_What to produce_:
In the listing below, find the line containing "0.0000 | 0.0000 | 0.0000 |" and the line containing "12.90 | 0.47 |". Repeat exactly those two lines and every line between them, nothing more.

_Recorded data_:
* * * * *

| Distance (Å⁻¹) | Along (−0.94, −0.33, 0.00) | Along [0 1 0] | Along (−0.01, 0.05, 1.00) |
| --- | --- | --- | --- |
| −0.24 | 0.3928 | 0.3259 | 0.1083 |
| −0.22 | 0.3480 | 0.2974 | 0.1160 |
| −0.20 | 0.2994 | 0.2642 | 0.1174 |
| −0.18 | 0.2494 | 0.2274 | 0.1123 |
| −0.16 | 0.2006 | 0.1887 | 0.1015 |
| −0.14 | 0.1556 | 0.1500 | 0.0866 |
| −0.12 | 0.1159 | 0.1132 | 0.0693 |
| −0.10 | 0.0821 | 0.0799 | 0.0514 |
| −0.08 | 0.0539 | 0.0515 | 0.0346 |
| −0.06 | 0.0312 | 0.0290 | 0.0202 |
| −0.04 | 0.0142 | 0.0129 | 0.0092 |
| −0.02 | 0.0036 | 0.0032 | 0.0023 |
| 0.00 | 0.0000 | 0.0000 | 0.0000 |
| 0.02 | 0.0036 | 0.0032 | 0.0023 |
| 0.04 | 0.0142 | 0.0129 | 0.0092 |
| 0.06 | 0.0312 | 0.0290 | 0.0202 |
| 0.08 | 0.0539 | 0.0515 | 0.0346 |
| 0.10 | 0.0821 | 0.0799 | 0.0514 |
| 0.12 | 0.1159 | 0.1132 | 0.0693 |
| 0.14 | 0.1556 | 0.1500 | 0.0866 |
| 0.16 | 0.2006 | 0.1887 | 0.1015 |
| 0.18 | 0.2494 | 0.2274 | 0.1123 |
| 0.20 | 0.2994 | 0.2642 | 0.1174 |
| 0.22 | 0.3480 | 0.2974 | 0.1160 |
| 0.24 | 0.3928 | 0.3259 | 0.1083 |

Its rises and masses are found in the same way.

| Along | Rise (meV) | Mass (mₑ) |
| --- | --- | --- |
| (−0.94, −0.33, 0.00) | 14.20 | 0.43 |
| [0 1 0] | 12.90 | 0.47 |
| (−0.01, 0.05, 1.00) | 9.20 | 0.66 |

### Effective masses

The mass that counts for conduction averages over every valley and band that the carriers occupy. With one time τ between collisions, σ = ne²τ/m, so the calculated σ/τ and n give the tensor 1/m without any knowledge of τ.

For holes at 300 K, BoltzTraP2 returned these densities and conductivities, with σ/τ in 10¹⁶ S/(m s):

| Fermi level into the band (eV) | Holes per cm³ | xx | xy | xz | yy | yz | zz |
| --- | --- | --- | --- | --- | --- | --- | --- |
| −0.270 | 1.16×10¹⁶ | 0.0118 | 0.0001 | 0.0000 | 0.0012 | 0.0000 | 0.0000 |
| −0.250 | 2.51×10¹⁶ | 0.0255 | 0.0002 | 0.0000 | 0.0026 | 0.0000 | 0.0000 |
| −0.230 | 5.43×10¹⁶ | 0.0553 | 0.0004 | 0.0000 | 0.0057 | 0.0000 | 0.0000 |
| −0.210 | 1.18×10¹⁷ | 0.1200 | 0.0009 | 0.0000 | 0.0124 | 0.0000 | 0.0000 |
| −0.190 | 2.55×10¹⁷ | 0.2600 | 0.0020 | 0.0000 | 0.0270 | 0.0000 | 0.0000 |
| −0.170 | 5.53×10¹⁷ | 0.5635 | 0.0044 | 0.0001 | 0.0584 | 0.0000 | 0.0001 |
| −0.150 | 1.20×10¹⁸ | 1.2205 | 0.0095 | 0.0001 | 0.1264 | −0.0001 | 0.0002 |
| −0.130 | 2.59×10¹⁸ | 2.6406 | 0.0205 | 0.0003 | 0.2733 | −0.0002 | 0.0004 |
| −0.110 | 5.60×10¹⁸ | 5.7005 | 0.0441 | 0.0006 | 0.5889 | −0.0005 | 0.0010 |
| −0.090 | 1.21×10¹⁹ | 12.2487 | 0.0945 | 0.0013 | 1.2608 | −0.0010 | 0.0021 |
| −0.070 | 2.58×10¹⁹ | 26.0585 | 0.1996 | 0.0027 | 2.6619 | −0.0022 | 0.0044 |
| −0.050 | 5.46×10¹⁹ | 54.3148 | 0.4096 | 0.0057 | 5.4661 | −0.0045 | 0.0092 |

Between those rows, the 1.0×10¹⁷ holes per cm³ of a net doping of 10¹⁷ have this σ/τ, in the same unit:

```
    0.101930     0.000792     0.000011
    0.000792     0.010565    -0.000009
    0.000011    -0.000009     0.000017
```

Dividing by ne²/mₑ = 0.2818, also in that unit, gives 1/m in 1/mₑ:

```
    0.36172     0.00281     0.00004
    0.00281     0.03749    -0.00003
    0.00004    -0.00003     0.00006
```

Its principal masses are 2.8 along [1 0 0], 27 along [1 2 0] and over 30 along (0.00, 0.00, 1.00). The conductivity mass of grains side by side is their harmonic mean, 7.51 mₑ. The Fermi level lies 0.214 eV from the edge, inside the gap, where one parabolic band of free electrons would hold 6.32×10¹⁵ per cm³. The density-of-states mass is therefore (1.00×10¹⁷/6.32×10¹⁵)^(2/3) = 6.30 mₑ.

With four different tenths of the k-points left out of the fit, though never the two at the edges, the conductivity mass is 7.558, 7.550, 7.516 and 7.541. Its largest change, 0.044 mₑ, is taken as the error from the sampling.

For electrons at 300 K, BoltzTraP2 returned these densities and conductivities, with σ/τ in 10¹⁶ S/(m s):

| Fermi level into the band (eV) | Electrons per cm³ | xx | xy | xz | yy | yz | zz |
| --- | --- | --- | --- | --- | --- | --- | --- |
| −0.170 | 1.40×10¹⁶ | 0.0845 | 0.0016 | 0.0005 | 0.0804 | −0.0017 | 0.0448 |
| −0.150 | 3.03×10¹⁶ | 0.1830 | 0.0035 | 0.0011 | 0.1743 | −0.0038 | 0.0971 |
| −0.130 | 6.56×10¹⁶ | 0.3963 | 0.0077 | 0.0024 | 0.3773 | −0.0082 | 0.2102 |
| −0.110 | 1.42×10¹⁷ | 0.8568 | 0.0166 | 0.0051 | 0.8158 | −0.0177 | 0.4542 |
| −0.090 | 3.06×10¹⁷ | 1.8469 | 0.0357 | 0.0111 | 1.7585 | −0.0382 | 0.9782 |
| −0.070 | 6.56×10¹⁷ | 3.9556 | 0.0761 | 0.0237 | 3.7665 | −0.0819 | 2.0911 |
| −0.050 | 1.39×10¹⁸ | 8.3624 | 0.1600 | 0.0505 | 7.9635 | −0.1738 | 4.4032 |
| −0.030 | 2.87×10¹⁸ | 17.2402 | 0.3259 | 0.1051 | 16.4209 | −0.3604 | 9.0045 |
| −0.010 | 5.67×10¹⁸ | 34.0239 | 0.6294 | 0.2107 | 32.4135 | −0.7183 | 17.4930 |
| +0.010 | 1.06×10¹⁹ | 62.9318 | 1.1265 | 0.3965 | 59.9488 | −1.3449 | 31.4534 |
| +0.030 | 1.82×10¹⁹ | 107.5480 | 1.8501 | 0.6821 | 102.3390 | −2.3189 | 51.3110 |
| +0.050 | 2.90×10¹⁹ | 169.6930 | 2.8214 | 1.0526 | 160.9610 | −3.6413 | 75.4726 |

* * * * *

_Exercise output_:
| 0.00 | 0.0000 | 0.0000 | 0.0000 |
| 0.02 | 0.0036 | 0.0032 | 0.0023 |
| 0.04 | 0.0142 | 0.0129 | 0.0092 |
| 0.06 | 0.0312 | 0.0290 | 0.0202 |
| 0.08 | 0.0539 | 0.0515 | 0.0346 |
| 0.10 | 0.0821 | 0.0799 | 0.0514 |
| 0.12 | 0.1159 | 0.1132 | 0.0693 |
| 0.14 | 0.1556 | 0.1500 | 0.0866 |
| 0.16 | 0.2006 | 0.1887 | 0.1015 |
| 0.18 | 0.2494 | 0.2274 | 0.1123 |
| 0.20 | 0.2994 | 0.2642 | 0.1174 |
| 0.22 | 0.3480 | 0.2974 | 0.1160 |
| 0.24 | 0.3928 | 0.3259 | 0.1083 |

Its rises and masses are found in the same way.

| Along | Rise (meV) | Mass (mₑ) |
| --- | --- | --- |
| (−0.94, −0.33, 0.00) | 14.20 | 0.43 |
| [0 1 0] | 12.90 | 0.47 |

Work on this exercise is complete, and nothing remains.